* **PROBLEM DETAILS**
Lines with "PBEsol": please show every one of them from the listing below.

* **DATA FOR REVIEW**
*-*-*

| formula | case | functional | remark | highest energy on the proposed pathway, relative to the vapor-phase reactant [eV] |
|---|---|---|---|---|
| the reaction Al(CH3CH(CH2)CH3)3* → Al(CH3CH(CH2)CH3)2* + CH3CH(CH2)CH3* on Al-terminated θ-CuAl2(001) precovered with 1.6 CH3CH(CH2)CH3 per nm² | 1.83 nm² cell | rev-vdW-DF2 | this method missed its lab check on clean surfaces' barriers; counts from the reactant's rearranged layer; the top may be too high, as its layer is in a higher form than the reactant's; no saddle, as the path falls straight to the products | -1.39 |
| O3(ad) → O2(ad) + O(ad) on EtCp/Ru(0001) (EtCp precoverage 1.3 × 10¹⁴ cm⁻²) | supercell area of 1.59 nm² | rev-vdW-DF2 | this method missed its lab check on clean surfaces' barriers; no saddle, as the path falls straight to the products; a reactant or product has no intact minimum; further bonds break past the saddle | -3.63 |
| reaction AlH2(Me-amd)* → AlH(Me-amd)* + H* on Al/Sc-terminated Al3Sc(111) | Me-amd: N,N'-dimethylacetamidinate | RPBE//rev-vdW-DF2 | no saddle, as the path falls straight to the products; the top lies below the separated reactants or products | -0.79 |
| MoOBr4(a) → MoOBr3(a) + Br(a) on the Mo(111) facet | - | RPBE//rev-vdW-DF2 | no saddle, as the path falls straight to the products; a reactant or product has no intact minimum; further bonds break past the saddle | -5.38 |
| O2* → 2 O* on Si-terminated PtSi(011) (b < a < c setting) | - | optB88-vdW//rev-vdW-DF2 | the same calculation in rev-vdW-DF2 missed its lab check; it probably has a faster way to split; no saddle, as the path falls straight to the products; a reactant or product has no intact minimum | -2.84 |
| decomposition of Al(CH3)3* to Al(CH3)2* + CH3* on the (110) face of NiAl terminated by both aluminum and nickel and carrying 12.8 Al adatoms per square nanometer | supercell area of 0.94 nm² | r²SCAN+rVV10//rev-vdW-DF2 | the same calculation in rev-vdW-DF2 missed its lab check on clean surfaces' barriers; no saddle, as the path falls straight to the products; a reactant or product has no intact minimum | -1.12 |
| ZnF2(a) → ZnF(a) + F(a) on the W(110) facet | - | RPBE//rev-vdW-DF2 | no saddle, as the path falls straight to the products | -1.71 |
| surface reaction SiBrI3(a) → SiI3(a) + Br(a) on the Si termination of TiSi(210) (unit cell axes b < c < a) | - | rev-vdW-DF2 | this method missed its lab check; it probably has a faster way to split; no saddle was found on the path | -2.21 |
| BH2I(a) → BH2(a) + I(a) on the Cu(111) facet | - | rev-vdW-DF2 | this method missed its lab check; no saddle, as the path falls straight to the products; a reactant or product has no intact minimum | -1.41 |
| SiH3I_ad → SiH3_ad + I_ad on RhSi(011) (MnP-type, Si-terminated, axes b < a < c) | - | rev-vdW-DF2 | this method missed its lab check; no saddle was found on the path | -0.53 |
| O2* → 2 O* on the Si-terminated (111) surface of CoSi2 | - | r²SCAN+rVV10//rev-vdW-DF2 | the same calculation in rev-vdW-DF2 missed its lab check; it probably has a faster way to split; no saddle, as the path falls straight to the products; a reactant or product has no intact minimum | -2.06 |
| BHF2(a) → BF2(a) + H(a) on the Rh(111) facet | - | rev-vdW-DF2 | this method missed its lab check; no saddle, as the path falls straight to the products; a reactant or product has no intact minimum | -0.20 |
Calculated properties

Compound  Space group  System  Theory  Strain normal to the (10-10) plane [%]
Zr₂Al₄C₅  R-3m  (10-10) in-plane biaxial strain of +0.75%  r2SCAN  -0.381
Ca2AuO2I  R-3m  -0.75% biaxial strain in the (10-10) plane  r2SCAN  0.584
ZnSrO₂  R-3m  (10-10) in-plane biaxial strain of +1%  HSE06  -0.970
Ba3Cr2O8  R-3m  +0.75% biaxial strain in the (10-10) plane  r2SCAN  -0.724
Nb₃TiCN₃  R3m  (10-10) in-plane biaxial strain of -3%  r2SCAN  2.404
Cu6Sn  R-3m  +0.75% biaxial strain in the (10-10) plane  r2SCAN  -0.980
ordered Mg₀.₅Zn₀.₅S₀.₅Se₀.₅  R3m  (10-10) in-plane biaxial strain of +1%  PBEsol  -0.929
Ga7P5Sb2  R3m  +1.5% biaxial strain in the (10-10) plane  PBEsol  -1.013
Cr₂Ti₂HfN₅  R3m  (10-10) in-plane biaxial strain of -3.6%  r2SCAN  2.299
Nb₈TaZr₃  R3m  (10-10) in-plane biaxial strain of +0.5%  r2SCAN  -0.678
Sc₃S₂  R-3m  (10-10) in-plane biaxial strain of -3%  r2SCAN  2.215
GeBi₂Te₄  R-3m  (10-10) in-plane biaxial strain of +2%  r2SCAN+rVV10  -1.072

*-*-*

* **TASK SOLUTION**
ordered Mg₀.₅Zn₀.₅S₀.₅Se₀.₅  R3m  (10-10) in-plane biaxial strain of +1%  PBEsol  -0.929
Ga7P5Sb2  R3m  +1.5% biaxial strain in the (10-10) plane  PBEsol  -1.013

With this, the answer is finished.